Task description:
Scan the records below for the line containing "neighbours 2.612 Å" and the line containing "neighbours 2.688 Å". Copy both, plus every line between, exactly.

Supplied material:

Computed values

* Cd1 Ga2 O6 Sn1 [#164], in the CdAl2SnO6 lattice: r2SCAN+D3(BJ) mean distance to the nearest neighbour 1.935 Å, mean distance from the Ga site to its 4 nearest neighbours 1.875 Å
* GaAlP2 [Cm], -2.25% uniaxial strain along [010], other dimensions held: DFT (PBE) mean distance to the nearest neighbour 2.359 Å, shortest distance from Al to its first shell of neighbours 2.356 Å, longest distance from Al to its first shell of neighbours 2.372 Å
* Hf1 S6 Ta1 Zr1, 2D sheet, isotropic in-plane strain of +3%: DFT (PBE) mean distance to the nearest neighbour 2.528 Å, height between the outermost atoms 2.905 Å, shortest distance from S to its first shell of neighbours 2.479 Å, longest distance from S to its first shell of neighbours 2.612 Å
* Se [#152], ε_biax = +3% in the (0001) plane, all other strains zero: PBE+D3(BJ) mean distance to the nearest neighbour 2.430 Å, shortest distance from Se to its first shell of neighbours 2.430 Å, longest distance from Se to its first shell of neighbours 2.430 Å
* SnMoS4, sheet, -1% biaxial strain in its plane: DFT (PBE) mean distance to the nearest neighbour 2.455 Å, height between the outermost atoms 3.146 Å, shortest distance from Mo to its first shell of neighbours 2.410 Å, longest distance from Mo to its first shell of neighbours 2.433 Å
* Al3 Ir1 [#12], in the NiAl3 lattice: DFT (PBEsol) mean distance to the nearest neighbour 2.607 Å, mean distance from the Ir site to its 12 nearest neighbours 2.688 Å
* Mo1 Re1 Se4, 2D sheet, isotropic in-plane strain of -0.5%: DFT-LDA mean distance to the nearest neighbour 2.483 Å, height between the outermost atoms 3.583 Å, shortest distance from Se to its first shell of neighbours 2.465 Å, longest distance from Se to its first shell of neighbours 2.552 Å
* Al1 In2 N3 [#71], in the Sc2AlN3 lattice: DFT (r2SCAN) mean distance to the nearest neighbour 2.111 Å, mean distance from the In site to its 6 nearest neighbours 2.229 Å
* Cd1 Pb1 S1 Se1 [#186], under uniaxial strain of -2.25% in the [0001] direction, other dimensions fixed: DFT (PBE) mean distance to the nearest neighbour 2.680 Å, shortest distance from Cd to its first shell of neighbours 2.587 Å, longest distance from Cd to its first shell of neighbours 2.673 Å
* Ni3AgCu2Sn2 [Cmmm], +1.6% biaxial strain in the (100) plane, other dimensions held: DFT (PBE) mean distance to the nearest neighbour 2.656 Å, shortest distance from Sn to its first shell of neighbours 2.610 Å, longest distance from Sn to its first shell of neighbours 2.950 Å
* Bi4 Ca2 Hf1 Mn1 [#115], ε_biax = +1.5% in the (001) plane, all other strains zero: DFT (PBEsol) mean distance to the nearest neighbour 3.082 Å, shortest distance from Mn to its first shell of neighbours 2.903 Å, longest distance from Mn to its first shell of neighbours 3.164 Å
* Bi8 Te9 [#166], ε_biax = +2.25% in the (0001) plane, all other strains zero: PBE+D3(BJ) mean distance to the nearest neighbour 3.131 Å, shortest distance from Bi to its first shell of neighbours 3.085 Å, longest distance from Bi to its first shell of neighbours 3.289 Å
* ε-W2C, ε_biax = +3% in the (0001) plane, all other strains zero: DFT (r2SCAN) mean distance to the nearest neighbour 2.146 Å, shortest distance from W to its first shell of neighbours 2.142 Å, longest distance from W to its first shell of neighbours 2.161 Å
* Ru6Ge2Si [P-6], +1% biaxial strain in the (0001) plane, other dimensions held: DFT (PBEsol) mean distance to the nearest neighbour 2.425 Å, shortest distance from Ru to its first shell of neighbours 2.339 Å
* Ta4Al3Ru [Im-3m], on the lattice of Sc4Al3Ru: DFT (PBEsol) mean distance to the nearest neighbour 2.859 Å, mean distance from the Ta site to its 8 nearest neighbours 2.859 Å
* S6 Sn1 Ta2, 2D sheet: DFT (PBEsol) mean distance to the nearest neighbour 2.494 Å, height between the outermost atoms 3.790 Å, lattice constant a 3.207 Å, lattice constant b 19.91 Å, mean distance from the Sn site to its 4 nearest neighbours 2.711 Å
* Pd3Pb2S2 [R-3m], +2% uniaxial strain along [11-20], other dimensions held: DFT (PBEsol) mean distance to the nearest neighbour 2.502 Å, shortest distance from Pd to its first shell of neighbours 2.331 Å, longest distance from Pd to its first shell of neighbours 2.333 Å
* Cd2 Hg1 S1 Te2 [#156], in the HgZn2STe2 lattice: DFT (PBE) mean distance to the nearest neighbour 2.607 Å, mean distance from the Cd site to its first shell of neighbours 2.573 Å
* Ga2Al2N2AsP [P2], +1.5% biaxial strain in the (001) plane, other dimensions held: DFT (r2SCAN) mean distance to the nearest neighbour 2.103 Å, shortest distance from P to its first shell of neighbours 2.317 Å, longest distance from P to its first shell of neighbours 2.335 Å
* Pt4 S5 Se1 Te2, 2D sheet: DFT (PBE) mean distance to the nearest neighbour 2.452 Å, height between the outermost atoms 3.026 Å, lattice constant a 3.688 Å, lattice constant b 12.78 Å, mean distance from the Pt site to its 6 nearest neighbours 2.495 Å
* NbP [I41md], +2.25% biaxial strain in the (001) plane, other dimensions held: DFT (PBEsol) mean distance to the nearest neighbour 2.549 Å, shortest distance from P to its first shell of neighbours 2.549 Å, longest distance from P to its first shell of neighbours 2.570 Å
* InGa5As5Sb [P3m1], on the lattice of InGa5P5Sb: DFT-LDA mean distance to the nearest neighbour 2.388 Å, mean distance from the As site to its 4 nearest neighbours 2.405 Å
* P2 Se1 Te2, 2D sheet: DFT (PBEsol) mean distance to the nearest neighbour 2.685 Å, height between the outermost atoms 6.258 Å, lattice constant a 3.780 Å, mean distance from the P site to its 6 nearest neighbours 2.685 Å
* cubic perovskite CsMgF3, in the RbMgF3 lattice: DFT (PBE) mean distance to the nearest neighbour 2.232 Å, mean distance from the Cs site to its 12 nearest neighbours 2.915 Å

Task result:
* Hf1 S6 Ta1 Zr1, 2D sheet, isotropic in-plane strain of +3%: DFT (PBE) mean distance to the nearest neighbour 2.528 Å, height between the outermost atoms 2.905 Å, shortest distance from S to its first shell of neighbours 2.479 Å, longest distance from S to its first shell of neighbours 2.612 Å
* Se [#152], ε_biax = +3% in the (0001) plane, all other strains zero: PBE+D3(BJ) mean distance to the nearest neighbour 2.430 Å, shortest distance from Se to its first shell of neighbours 2.430 Å, longest distance from Se to its first shell of neighbours 2.430 Å
* SnMoS4, sheet, -1% biaxial strain in its plane: DFT (PBE) mean distance to the nearest neighbour 2.455 Å, height between the outermost atoms 3.146 Å, shortest distance from Mo to its first shell of neighbours 2.410 Å, longest distance from Mo to its first shell of neighbours 2.433 Å
* Al3 Ir1 [#12], in the NiAl3 lattice: DFT (PBEsol) mean distance to the nearest neighbour 2.607 Å, mean distance from the Ir site to its 12 nearest neighbours 2.688 Å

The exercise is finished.